- Your assignment: From the records below, transcribe only the lines running from the one with "Nb 18.139 -1.093 1.017" through the one with "Nb 14.088 -3.372 1.294". Keep both of those end lines.
(Entries supplied)
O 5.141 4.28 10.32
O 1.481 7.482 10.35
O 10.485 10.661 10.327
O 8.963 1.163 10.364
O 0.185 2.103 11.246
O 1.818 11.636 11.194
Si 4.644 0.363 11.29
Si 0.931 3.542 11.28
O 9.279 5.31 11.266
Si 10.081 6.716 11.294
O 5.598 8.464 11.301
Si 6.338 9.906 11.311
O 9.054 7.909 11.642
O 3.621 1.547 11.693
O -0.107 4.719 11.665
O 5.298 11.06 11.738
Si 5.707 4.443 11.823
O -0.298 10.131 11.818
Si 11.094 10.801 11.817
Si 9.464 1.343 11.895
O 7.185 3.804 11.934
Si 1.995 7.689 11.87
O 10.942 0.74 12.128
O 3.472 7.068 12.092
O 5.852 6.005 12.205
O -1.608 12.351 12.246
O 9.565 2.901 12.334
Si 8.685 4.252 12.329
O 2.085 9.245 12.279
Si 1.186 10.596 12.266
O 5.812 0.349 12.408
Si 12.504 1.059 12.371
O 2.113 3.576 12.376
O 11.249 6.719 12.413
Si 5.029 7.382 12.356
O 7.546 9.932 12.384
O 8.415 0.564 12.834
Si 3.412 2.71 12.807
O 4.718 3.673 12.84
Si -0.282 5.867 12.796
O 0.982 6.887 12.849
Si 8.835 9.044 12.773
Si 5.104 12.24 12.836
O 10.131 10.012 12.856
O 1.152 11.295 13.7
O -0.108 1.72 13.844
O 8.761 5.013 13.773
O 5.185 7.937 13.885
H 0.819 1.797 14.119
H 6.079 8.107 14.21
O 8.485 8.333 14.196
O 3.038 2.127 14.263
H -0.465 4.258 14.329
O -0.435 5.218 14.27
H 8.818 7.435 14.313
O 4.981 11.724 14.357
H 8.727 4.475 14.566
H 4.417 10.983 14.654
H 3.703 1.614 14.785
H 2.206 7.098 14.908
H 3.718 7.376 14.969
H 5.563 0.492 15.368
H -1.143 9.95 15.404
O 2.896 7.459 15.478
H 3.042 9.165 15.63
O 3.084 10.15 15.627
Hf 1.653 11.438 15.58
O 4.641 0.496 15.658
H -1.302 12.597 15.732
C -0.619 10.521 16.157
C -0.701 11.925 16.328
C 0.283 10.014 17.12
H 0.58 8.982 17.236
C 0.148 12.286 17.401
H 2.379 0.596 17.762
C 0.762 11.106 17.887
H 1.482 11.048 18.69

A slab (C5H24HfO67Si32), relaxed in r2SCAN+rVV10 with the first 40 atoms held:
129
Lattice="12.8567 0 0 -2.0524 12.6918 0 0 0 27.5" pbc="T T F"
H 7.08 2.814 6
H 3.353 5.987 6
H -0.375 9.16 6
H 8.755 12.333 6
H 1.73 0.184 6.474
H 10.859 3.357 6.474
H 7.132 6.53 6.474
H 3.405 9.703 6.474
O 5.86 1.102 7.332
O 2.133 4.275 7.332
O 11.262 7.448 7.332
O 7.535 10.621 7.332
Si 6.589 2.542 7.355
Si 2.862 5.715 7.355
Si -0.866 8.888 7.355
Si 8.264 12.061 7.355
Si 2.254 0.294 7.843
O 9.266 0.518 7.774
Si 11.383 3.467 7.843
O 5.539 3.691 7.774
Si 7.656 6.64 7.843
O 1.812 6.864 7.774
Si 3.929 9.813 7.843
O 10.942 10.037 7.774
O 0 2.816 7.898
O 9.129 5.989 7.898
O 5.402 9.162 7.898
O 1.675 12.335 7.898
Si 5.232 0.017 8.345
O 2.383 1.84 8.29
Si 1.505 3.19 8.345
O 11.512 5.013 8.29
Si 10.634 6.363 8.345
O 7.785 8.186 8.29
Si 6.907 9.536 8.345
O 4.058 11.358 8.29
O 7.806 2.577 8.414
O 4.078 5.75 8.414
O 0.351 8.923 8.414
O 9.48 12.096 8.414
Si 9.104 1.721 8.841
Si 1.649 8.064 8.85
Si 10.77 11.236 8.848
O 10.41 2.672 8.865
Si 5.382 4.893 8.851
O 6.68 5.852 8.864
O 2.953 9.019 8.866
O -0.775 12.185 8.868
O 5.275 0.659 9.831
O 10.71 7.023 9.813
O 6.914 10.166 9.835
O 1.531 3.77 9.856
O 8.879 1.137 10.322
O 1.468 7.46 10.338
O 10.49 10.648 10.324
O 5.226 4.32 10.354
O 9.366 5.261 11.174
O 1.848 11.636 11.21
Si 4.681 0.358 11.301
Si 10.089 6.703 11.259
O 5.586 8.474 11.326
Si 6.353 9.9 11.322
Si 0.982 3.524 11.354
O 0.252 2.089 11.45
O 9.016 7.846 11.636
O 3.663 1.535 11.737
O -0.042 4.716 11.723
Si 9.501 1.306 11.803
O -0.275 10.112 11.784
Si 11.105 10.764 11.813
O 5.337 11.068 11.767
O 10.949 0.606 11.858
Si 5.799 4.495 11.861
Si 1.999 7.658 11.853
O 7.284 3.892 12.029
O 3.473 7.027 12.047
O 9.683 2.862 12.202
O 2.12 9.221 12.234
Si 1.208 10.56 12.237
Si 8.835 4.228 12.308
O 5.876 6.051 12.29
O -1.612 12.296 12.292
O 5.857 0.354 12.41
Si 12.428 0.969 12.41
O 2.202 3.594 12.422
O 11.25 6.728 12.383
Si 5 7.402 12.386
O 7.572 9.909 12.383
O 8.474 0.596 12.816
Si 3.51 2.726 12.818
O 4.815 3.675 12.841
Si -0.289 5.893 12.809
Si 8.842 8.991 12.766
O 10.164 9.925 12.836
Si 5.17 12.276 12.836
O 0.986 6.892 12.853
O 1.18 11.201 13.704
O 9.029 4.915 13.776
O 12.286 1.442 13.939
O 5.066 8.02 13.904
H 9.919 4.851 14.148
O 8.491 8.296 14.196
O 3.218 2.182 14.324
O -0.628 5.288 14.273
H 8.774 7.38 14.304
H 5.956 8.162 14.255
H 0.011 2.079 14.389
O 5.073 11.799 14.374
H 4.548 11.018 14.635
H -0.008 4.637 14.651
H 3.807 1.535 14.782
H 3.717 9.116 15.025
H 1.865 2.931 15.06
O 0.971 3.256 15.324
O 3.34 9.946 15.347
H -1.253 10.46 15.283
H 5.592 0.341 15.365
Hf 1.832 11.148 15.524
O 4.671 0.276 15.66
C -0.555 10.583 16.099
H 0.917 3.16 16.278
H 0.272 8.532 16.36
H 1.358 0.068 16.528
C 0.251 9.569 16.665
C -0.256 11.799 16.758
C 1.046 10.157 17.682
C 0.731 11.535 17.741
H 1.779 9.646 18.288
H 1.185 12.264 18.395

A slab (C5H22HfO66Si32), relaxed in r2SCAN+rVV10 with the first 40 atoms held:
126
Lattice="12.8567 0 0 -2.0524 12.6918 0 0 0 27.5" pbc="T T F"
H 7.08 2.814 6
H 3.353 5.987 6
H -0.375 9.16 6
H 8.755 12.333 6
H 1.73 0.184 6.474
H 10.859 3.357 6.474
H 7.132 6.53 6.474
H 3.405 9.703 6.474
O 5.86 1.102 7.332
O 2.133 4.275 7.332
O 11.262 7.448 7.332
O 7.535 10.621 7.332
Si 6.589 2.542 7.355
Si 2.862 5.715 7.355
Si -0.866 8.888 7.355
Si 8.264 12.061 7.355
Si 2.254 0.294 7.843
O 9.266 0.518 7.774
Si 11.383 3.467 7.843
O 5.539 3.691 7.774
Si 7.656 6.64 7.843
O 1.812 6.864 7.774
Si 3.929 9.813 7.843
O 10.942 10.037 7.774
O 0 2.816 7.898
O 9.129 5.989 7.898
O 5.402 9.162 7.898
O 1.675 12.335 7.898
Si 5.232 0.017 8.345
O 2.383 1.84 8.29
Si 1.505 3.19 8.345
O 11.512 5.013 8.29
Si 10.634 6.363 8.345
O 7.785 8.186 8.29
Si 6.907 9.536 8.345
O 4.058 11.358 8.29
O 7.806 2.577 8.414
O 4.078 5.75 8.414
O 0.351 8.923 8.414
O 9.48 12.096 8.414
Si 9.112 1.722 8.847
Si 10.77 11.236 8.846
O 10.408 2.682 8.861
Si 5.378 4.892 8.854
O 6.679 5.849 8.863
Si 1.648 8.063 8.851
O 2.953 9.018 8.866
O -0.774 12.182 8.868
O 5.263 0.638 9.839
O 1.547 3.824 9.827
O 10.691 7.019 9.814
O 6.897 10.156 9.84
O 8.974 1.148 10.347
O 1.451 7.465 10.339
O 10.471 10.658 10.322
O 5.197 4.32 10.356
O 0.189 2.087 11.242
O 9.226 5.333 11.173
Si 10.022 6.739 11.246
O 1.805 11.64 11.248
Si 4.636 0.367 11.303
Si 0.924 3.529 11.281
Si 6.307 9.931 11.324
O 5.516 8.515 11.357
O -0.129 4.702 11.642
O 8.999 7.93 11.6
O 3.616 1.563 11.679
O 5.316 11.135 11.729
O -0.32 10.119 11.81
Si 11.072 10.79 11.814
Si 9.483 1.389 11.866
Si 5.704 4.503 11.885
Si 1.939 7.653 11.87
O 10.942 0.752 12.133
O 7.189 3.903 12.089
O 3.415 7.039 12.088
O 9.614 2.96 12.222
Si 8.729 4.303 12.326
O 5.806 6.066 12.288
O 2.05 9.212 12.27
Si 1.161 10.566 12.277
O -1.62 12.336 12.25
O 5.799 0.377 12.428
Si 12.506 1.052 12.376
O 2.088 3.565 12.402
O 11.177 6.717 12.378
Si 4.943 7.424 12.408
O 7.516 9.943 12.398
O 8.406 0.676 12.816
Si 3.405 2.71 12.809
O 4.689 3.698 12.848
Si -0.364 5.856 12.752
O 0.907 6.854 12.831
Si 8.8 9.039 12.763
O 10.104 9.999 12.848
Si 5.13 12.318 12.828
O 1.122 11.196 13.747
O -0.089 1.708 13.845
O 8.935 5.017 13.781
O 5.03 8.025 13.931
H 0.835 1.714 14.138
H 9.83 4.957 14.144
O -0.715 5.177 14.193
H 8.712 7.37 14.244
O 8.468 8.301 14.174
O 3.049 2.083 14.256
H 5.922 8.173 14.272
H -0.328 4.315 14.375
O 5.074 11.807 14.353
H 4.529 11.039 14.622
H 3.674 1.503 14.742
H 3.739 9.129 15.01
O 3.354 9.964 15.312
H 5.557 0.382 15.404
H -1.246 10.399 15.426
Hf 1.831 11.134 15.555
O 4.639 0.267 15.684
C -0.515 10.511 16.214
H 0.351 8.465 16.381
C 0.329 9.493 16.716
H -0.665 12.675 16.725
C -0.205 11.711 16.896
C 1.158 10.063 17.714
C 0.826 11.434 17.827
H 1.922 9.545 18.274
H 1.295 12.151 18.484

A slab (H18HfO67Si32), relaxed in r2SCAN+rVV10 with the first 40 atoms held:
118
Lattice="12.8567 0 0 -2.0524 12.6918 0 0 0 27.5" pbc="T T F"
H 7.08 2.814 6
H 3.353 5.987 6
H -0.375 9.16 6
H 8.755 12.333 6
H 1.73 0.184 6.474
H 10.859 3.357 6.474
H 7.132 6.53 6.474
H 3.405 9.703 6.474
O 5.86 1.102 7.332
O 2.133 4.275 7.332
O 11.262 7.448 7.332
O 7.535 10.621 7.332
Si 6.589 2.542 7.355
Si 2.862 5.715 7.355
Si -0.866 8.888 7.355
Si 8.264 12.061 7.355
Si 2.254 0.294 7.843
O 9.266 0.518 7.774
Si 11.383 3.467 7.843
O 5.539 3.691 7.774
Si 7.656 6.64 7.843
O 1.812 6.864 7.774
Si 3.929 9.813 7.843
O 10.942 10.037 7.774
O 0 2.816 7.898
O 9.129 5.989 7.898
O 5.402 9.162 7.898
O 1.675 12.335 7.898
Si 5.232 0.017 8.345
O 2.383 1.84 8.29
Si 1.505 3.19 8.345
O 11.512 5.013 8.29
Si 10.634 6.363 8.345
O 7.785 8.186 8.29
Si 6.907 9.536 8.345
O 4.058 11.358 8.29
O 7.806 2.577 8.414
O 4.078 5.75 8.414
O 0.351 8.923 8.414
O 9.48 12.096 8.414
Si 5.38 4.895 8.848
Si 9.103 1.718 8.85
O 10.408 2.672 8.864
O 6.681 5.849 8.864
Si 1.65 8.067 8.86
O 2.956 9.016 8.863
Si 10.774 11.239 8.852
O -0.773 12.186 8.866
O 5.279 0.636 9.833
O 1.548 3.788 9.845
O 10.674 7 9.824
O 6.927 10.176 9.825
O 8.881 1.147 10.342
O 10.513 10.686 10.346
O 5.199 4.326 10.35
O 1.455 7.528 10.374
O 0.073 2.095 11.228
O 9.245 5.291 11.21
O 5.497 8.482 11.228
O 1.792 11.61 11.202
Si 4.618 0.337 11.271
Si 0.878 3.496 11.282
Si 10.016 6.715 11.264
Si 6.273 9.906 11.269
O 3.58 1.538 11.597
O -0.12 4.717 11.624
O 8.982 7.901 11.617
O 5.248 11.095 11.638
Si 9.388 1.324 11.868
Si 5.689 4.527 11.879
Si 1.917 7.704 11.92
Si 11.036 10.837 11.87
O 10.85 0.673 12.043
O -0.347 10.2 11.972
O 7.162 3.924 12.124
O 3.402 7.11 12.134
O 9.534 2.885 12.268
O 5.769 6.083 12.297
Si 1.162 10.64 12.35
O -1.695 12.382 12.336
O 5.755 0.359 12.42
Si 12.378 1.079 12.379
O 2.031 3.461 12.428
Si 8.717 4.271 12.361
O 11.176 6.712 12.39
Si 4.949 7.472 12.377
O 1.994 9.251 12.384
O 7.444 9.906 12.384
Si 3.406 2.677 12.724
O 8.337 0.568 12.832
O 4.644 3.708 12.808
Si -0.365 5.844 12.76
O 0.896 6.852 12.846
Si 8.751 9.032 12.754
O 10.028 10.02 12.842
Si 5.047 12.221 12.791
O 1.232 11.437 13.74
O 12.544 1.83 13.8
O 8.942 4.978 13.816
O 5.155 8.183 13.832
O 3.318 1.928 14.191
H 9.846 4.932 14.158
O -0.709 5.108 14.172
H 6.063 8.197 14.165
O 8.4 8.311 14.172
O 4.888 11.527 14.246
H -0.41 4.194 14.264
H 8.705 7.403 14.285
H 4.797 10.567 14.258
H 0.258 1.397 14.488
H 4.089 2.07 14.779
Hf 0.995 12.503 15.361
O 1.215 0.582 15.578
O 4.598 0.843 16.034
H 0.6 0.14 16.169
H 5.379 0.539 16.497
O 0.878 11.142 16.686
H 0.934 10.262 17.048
(End Entries supplied)
(Entries supplied)
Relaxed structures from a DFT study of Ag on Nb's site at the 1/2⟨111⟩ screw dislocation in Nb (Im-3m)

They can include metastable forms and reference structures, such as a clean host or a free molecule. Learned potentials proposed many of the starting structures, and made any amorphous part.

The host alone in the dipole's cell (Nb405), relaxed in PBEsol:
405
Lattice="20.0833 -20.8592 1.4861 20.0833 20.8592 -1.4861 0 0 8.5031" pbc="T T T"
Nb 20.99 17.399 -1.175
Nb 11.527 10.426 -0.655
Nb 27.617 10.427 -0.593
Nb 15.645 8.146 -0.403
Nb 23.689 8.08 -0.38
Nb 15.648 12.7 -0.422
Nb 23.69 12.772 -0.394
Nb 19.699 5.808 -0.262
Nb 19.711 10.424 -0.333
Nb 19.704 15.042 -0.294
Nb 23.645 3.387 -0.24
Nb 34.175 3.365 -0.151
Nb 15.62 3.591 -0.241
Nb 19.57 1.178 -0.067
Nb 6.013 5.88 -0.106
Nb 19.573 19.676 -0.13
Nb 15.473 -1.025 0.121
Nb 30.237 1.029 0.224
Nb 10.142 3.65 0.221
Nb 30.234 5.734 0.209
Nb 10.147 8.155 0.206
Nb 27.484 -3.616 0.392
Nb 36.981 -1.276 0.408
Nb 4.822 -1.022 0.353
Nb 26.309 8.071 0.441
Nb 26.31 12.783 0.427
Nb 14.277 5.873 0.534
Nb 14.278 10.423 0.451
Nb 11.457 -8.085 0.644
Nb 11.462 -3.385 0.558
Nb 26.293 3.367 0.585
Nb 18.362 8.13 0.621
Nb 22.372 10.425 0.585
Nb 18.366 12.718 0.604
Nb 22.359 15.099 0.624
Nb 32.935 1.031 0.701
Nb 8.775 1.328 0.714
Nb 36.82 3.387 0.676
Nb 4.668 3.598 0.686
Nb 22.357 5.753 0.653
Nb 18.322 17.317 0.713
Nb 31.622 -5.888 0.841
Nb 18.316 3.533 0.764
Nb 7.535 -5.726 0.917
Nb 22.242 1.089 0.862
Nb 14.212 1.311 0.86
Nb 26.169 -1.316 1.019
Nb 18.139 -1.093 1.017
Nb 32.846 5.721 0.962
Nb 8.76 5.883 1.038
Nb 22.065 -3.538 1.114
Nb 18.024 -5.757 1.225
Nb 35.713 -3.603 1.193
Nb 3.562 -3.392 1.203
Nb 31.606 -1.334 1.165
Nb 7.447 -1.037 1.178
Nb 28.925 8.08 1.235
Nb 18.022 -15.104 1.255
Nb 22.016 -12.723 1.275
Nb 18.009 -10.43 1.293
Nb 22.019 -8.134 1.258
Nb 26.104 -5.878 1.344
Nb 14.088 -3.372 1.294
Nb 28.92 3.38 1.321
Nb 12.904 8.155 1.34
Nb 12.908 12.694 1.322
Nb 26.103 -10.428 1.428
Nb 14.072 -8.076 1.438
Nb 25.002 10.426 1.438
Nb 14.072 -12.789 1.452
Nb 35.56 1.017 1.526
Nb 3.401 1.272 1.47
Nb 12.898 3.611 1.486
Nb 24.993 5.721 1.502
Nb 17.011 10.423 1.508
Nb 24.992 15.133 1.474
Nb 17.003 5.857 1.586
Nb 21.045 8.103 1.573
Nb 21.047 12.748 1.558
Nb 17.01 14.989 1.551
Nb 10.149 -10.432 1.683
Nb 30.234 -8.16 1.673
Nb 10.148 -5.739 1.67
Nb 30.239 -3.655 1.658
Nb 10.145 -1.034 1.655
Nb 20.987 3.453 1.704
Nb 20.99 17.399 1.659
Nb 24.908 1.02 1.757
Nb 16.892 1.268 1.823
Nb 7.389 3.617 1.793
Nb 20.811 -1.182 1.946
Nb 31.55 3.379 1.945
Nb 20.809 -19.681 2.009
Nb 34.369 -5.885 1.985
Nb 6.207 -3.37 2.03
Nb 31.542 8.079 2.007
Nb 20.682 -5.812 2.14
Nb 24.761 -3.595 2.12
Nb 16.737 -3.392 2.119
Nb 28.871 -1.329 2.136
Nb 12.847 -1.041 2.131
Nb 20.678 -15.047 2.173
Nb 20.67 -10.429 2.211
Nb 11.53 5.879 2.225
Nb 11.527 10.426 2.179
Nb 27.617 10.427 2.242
(End Entries supplied)
- Solution to this exercise:
Nb 18.139 -1.093 1.017
Nb 32.846 5.721 0.962
Nb 8.76 5.883 1.038
Nb 22.065 -3.538 1.114
Nb 18.024 -5.757 1.225
Nb 35.713 -3.603 1.193
Nb 3.562 -3.392 1.203
Nb 31.606 -1.334 1.165
Nb 7.447 -1.037 1.178
Nb 28.925 8.08 1.235
Nb 18.022 -15.104 1.255
Nb 22.016 -12.723 1.275
Nb 18.009 -10.43 1.293
Nb 22.019 -8.134 1.258
Nb 26.104 -5.878 1.344
Nb 14.088 -3.372 1.294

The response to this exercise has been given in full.